**Problem:**
Every line from the line containing "mass 0.49 m_0" through the final line of the data is to be printed exactly; no other line is to appear.
──────── Data to use
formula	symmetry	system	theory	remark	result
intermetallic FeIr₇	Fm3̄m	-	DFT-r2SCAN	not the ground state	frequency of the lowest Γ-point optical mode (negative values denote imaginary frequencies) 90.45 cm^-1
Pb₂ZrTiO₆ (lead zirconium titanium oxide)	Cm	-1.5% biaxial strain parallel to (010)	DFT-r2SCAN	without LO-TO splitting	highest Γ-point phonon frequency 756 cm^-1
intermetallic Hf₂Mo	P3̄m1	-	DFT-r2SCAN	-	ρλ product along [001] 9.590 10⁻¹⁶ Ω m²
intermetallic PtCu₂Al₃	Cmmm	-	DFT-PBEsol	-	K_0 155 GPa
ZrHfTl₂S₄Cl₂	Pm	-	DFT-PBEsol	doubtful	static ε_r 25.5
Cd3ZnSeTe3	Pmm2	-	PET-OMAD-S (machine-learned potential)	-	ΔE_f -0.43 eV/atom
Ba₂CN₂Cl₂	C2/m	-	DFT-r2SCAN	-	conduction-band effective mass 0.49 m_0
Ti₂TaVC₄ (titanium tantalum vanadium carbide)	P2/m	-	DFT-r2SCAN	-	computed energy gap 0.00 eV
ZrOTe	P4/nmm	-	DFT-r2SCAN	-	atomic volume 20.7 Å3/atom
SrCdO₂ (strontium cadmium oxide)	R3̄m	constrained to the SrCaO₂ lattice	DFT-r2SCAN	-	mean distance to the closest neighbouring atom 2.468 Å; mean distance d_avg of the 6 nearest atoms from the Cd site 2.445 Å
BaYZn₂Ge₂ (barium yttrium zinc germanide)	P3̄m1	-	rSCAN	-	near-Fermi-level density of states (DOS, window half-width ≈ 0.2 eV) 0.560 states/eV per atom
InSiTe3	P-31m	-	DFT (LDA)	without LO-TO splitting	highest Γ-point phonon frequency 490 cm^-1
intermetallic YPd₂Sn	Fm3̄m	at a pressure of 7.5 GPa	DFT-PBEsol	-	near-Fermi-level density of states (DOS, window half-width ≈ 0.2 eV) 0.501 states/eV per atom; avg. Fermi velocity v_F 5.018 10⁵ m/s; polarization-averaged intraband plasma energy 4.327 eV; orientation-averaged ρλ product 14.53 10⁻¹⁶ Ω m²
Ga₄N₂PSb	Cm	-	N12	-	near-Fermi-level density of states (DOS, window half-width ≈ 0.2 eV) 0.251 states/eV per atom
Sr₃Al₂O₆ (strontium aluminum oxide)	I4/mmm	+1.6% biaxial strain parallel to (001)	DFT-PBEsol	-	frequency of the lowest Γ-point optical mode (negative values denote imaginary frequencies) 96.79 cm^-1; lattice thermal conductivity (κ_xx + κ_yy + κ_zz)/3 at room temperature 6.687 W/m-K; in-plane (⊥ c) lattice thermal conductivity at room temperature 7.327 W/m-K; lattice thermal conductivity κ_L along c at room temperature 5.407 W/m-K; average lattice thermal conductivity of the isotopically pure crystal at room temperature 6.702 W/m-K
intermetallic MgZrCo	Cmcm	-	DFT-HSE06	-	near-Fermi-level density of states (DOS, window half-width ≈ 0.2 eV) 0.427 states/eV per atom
────────────────
**Solution to this problem:**
Ba₂CN₂Cl₂	C2/m	-	DFT-r2SCAN	-	conduction-band effective mass 0.49 m_0
Ti₂TaVC₄ (titanium tantalum vanadium carbide)	P2/m	-	DFT-r2SCAN	-	computed energy gap 0.00 eV
ZrOTe	P4/nmm	-	DFT-r2SCAN	-	atomic volume 20.7 Å3/atom
SrCdO₂ (strontium cadmium oxide)	R3̄m	constrained to the SrCaO₂ lattice	DFT-r2SCAN	-	mean distance to the closest neighbouring atom 2.468 Å; mean distance d_avg of the 6 nearest atoms from the Cd site 2.445 Å
BaYZn₂Ge₂ (barium yttrium zinc germanide)	P3̄m1	-	rSCAN	-	near-Fermi-level density of states (DOS, window half-width ≈ 0.2 eV) 0.560 states/eV per atom
InSiTe3	P-31m	-	DFT (LDA)	without LO-TO splitting	highest Γ-point phonon frequency 490 cm^-1
intermetallic YPd₂Sn	Fm3̄m	at a pressure of 7.5 GPa	DFT-PBEsol	-	near-Fermi-level density of states (DOS, window half-width ≈ 0.2 eV) 0.501 states/eV per atom; avg. Fermi velocity v_F 5.018 10⁵ m/s; polarization-averaged intraband plasma energy 4.327 eV; orientation-averaged ρλ product 14.53 10⁻¹⁶ Ω m²
Ga₄N₂PSb	Cm	-	N12	-	near-Fermi-level density of states (DOS, window half-width ≈ 0.2 eV) 0.251 states/eV per atom
Sr₃Al₂O₆ (strontium aluminum oxide)	I4/mmm	+1.6% biaxial strain parallel to (001)	DFT-PBEsol	-	frequency of the lowest Γ-point optical mode (negative values denote imaginary frequencies) 96.79 cm^-1; lattice thermal conductivity (κ_xx + κ_yy + κ_zz)/3 at room temperature 6.687 W/m-K; in-plane (⊥ c) lattice thermal conductivity at room temperature 7.327 W/m-K; lattice thermal conductivity κ_L along c at room temperature 5.407 W/m-K; average lattice thermal conductivity of the isotopically pure crystal at room temperature 6.702 W/m-K
intermetallic MgZrCo	Cmcm	-	DFT-HSE06	-	near-Fermi-level density of states (DOS, window half-width ≈ 0.2 eV) 0.427 states/eV per atom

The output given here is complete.